◆ TASK BRIEF
Print this span of the material below exactly: the line with "A: The thermochemical", the line with "Q: What does rev-vdW-DF2", and every line between them, but nothing else.

◆ RECORDS
= Beginning of Section =
DFT results

Task: estimate the RPBE on r2SCAN geometries result for slip by [010] on (101) in dinickel silicide (space group Pnma, orthorhombic) (0.77 Å gap between the atomic planes sheared past each other, unit cell with b < a < c) (remark: not checked against measurements).
Answer: γus (normal and lateral relaxation) 618 mJ/m²

Q: What does r2SCAN on HSE06 geometries give for a vacancy of Ga next to a vacancy of P in zinc-blende GaP (space group F-43m) (charge +2, spin 1, about Cs symmetry, nucleus: Ga with 4 P at 2.35 to 2.37 Å, 2.35 Å from the atom with the most spin)?
A: The Voronoi spin population of the atom is 0.004 electrons.

Q: What does r2SCAN + spin-orbit coupling give for InSe2Ta (space group P-6m2, hexagonal) (relaxed using the r2SCAN functional) (remark: the lattice has imaginary phonons at 295 K in one or more functionals)?
A: The average Fermi velocity is 6.13 ×10⁵ m/s.

Q: What does HSE06 hybrid DFT give for a substitutional As impurity at the Ti site in tetragonal perovskite lead titanium oxide (remark: this method missed its lab check)?
A: The max. stable charge state q is 1 e and the lowest value of q among the stable charge states is -1 e.

Q: What does r2SCAN-D4//ωB97X-D3(BJ) give for the gas-phase reaction e + RuOBr2 → RuBr2 + O⁺ + 2e (remark: not checked against measurements; a ground state's spin is unsure)?
A: The thermochemical onset at 0 K is 18.35 eV.

Q: What does rev-vdW-DF2 give for an atomic Cl adlayer on the Si/Ti-terminated C54-TiSi2(131) surface (a < b < c) (supercell area of 1.11 nm²)?
A: The eΦ at an adsorbate coverage of 0.9 per nm² is 4.92 eV, the average QTAIM (Bader) charge per adsorbate at 0.9 nm⁻² is -0.59 e, the eΦ at an adsorbate coverage of 3.6 per nm² is 5.71 eV, the average QTAIM (Bader) charge per adsorbate at 3.6 nm⁻² is -0.57 e, the eΦ at an adsorbate coverage of 5.4 per nm² is 5.67 eV and the average QTAIM (Bader) charge per adsorbate at 5.4 nm⁻² is -0.59 e.

Q: What does HSE06 on r2SCAN geometries give for an O atom (bonded to 2 In, 1 Ga and 1 Zn; to 2 In and 2 Zn without the defect; 3.59 Å from the defect) at interstitial H (charge +1; as a hydroxyl; nearest metals Ga at 2.3 Å, Zn at 2.4 Å, Ga at 2.5 Å, Ga at 2.9 Å and In at 3.3 Å) in amorphous In-Ga-Zn-O (In:Ga:Zn = 2:1:2) (remark: such values missed their lab check; a learned potential made the glass; includes a lasting rearrangement of the glass)?
A: The electric quadrupole coupling constant C_Q of the O-17 nucleus is 3.75 MHz.

Task: estimate the transition-state theory on optB88-vdW//r2SCAN+rVV10 result for HfCl4 adsorbed on a full inhibitor layer of acetic acid (bound by AcOH → C2H3O2* + ½ H2; 6.8 per nm²), less one molecule per cell, on pristine Co(0001) (1.47 nm² surface unit cell, gas-phase pressure of 10 Pa) (remark: not checked against measurements; the inhibitors move aside, over an unknown barrier; with estimated vibrations).
Answer: log10 of the fractional coverage of physisorbed or chemisorbed intact molecules in equilibrium with the gas at 250 °C, not counting reactions 0.0

Q: What does harmonic transition-state theory on r2SCAN+rVV10//rev-vdW-DF2 give for the dissociation of adsorbed Ti(NH3)Br4 into adsorbed Ti(NH3)Br3 and Br on the N/Ti-terminated TiN(100) surface (remark: the same calculation in rev-vdW-DF2 missed its lab check on barriers)?
A: The log10(kf/s⁻¹) at 200 °C is 4.7, the log10(kf/s⁻¹) at 300 °C is 6.1 and the log10(kf/s⁻¹) at 400 °C is 7.0.

Q: What does r2SCAN meta-GGA give for Ta interstitial in a-TaB2 (optimized from starting points in the largest free-volume pockets, avg. over sites) (remark: a learned potential made the glass)?
A: The Ta Bader charge at the local minimum is 1.26 e, the atomic volume of Ta at its relaxed site from Bader analysis is 12.2 Å3, the μ(Ta) at the equilibrium site is 0.0 Bohr magnetons and the equilibrium distance between Ta and the closest atom is 2.22 Å.

Q: What does optB88-vdW//r2SCAN+rVV10 give for the reaction [C2F3O2]* + Ru(tmm)(CO)3 → [C2F3O2]Ru(tmm)(CO)2* + CO (Ru(tmm)(CO)3 = tricarbonyl(trimethylenemethane)ruthenium) at a full inhibitor layer of CF3COOH (bound by CF3COOH → C2O2F3* + ½ H2; 6.3 per nm²) on bare Ru(0001) (1.57 nm² cell) (remark: not checked against measurements; a higher saddle may lie on the way; a spectator ligand has slipped on or left its metal)?
A: The transition-state level, with the zero of energy at the separated reactants is 2.57 eV and the activation barrier from the adsorbed state is 3.02 eV.

Task: estimate the HSE06-D3(BJ)//r2SCAN+rVV10 result for the reaction Si (adatom) + In (top layer) → Si (top layer) + In (adatom) (incorporation of an adatom) on clean InN(11-20) surface (1.40 nm² supercell) (remark: not checked against measurements; includes a rearrangement of the surface).
Answer: E_incorp (negative if energetically favourable) -3.27 eV

Task: estimate the HSE06 on r2SCAN geometries result for SiGe (F-43m) with Sn on 1.56% of the Ge sites (3.7×10²⁰ cm⁻³) (ordered alloy, periodic array of neutral dopants, at the undoped r2SCAN lattice, no spin-orbit coupling) (remark: not checked against measurements).
Answer: rms electron–defect scattering matrix element of the dopant multiplied by supercell volume Ω, for q = 0.57 Å⁻¹ at 0.04 eV from the conduction band edge 12 eV Å³

Task: estimate the B2GP-PLYP-D3(BJ)//ωB97X-D3(BJ) result for the gas-phase dissociative electron attachment e⁻ + Si(NMe2)3(OEt) → Si(NMe2)3⁻ + OEt (remark: not checked against measurements; a structure keeps a stray imaginary mode).
Answer: thermochemical onset at 0 K 4.25 eV

Task: estimate the ωB97M-V without VV10//ωB97X-D3(BJ) result for gaseous S(NH2)2 (name: diamidosulfur).
Answer: dipole moment 3.02 D

Q: What does r2SCAN+rVV10 give for CH4 adsorbate on Si(110) with a complete Si–H termination layer (non-dissociative adsorption, θ = 0.80 nm⁻²)?
A: The shortest non-bonded adsorbate C to surface Si distance is 3.92 Å and the largest change in C–H bond distance upon adsorption is 0.001 Å.

Task: estimate the HSE06 on r2SCAN geometries result for an In atom (bonded to 4 O and 1 H; to 5 O without the defect; 1.88 Å from the defect) at an O vacancy holding two H (charge 0; as two H on metals; the missing O was bonded to 2 In and 2 Zn; nearest metals In at 2.1 Å, Zn at 2.2 Å, Zn at 2.3 Å, In at 2.3 Å and Zn at 3.3 Å) in amorphous In-Zn oxide (In:Zn = 2:1) (remark: such values missed their lab check, which had only other elements; a learned potential made the glass).
Answer: C_Q(¹¹⁵In) 274 MHz

Q: What does r2SCAN meta-GGA give for bulk SiGe (F-43m) in which 1.56% of the germanium sites are occupied by aluminum (impurity density 3.7×10²⁰ cm⁻³) (ordered alloy phase, periodic dopants in the neutral charge state, undoped r2SCAN lattice vectors, spin-orbit effects omitted) (remark: not checked against measurements)?
A: The doping-induced valence band edge shift (aligned at the host cores) is 0.059 eV, the Bloch character retained by the valence band edge is 96 %, the proportion of the VBM wavefunction residing on Al is 1.4 %, the conduction-band shift ΔEc relative to the undoped crystal, aligned at the host cores is 0.025 eV, the conduction-band-edge spectral weight after doping is 99 % and the Al share of the CB edge is 0.3 %.

Task: estimate the HSE06 on r2SCAN geometries result for a Zn atom (bonded to 4 O; 3.80 Å from the defect) at interstitial H (charge -1; as H on metal; nearest metals Ga at 1.6 Å, Zn at 2.0 Å, Zn at 2.1 Å, Zn at 3.2 Å and Zn at 3.3 Å) in amorphous In-Ga-Zn-O (In:Ga:Zn = 1:3:6) (remark: such values missed their lab check; a learned potential made the glass; usually not the lowest form at this charge).
Answer: ⁶⁷Zn quadrupole coupling constant (C_Q) 16.9 MHz

Task: estimate the B2GP-PLYP-D3(BJ)//ωB97X-D3(BJ) result for the gas-phase dissociative ionization e⁻ + dmap → (CH3)2NCH2CHO⁺ + CH3 + 2 e⁻ (parent molecule: 1-dimethylamino-2-propoxyl radical) (remark: not checked against measurements).
Answer: thermochemical onset at 0 K 8.11 eV

Task: estimate the HSE06+rVV10 on r2SCAN+rVV10 geometries result for single Zn atom on freestanding 1H-WS2 monolayer with an S divacancy formed by removing the top and bottom S atoms of one column (as adsorbed, periodic sheet model with 79 atoms).
Answer: top filled electronic level, measured from the vacuum level on the side where the atom sits -5.93 eV and absolute LUMO level on the vacuum scale, atom side -4.38 eV

Task: estimate the DD-RSH-CAM result for Sn on Mo's site in 3R-MoS2 (space group R3m).
Answer: d_min(Sn–S), q = 0 2.51 Å, displacement of Sn from the lattice site in charge state 0 0.00 Å, d_min(Sn–S), q = -1 2.50 Å, displacement of Sn from the lattice site in charge state -1 0.00 Å, d_min(Sn–S), q = -2 2.51 Å and displacement of Sn from the lattice site in charge state -2 0.02 Å

Task: estimate the ωB97X-D3(BJ) result for the bimolecular gas-phase exchange SiH2Cl2 + Al(CH3)3 → SiH2ClCH3 + Al(CH3)2Cl.
Answer: newly formed Si–C bond distance in product 1 1.86 Å, BO_Mayer(Si–C) of the new bond in product 1 1.13, q_Hirshfeld(Si) in product 1 0.35 e, r(Al–Cl) for the bond formed in the second product 2.11 Å, MBO of the newly formed Al–Cl bond in product 2 1.14 and Hirshfeld atomic charge of Al in the second reaction product 0.58 e

Task: estimate the ωB97M-V/SMD//B3LYP-D4 with no outer waters result for aqueous [TaCl2(OH)4]⁻ (octahedral, singlet).
Answer: WBI of the Ta-Cl bond 0.54, lowest Wiberg index between tantalum and a hydroxo ligand 0.87 and maximum tantalum–hydroxide bond order (Wiberg) 0.89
= End of Section =
◆ TASK ANSWER
A: The thermochemical onset at 0 K is 18.35 eV.

Q: What does rev-vdW-DF2 give for an atomic Cl adlayer on the Si/Ti-terminated C54-TiSi2(131) surface (a < b < c) (supercell area of 1.11 nm²)?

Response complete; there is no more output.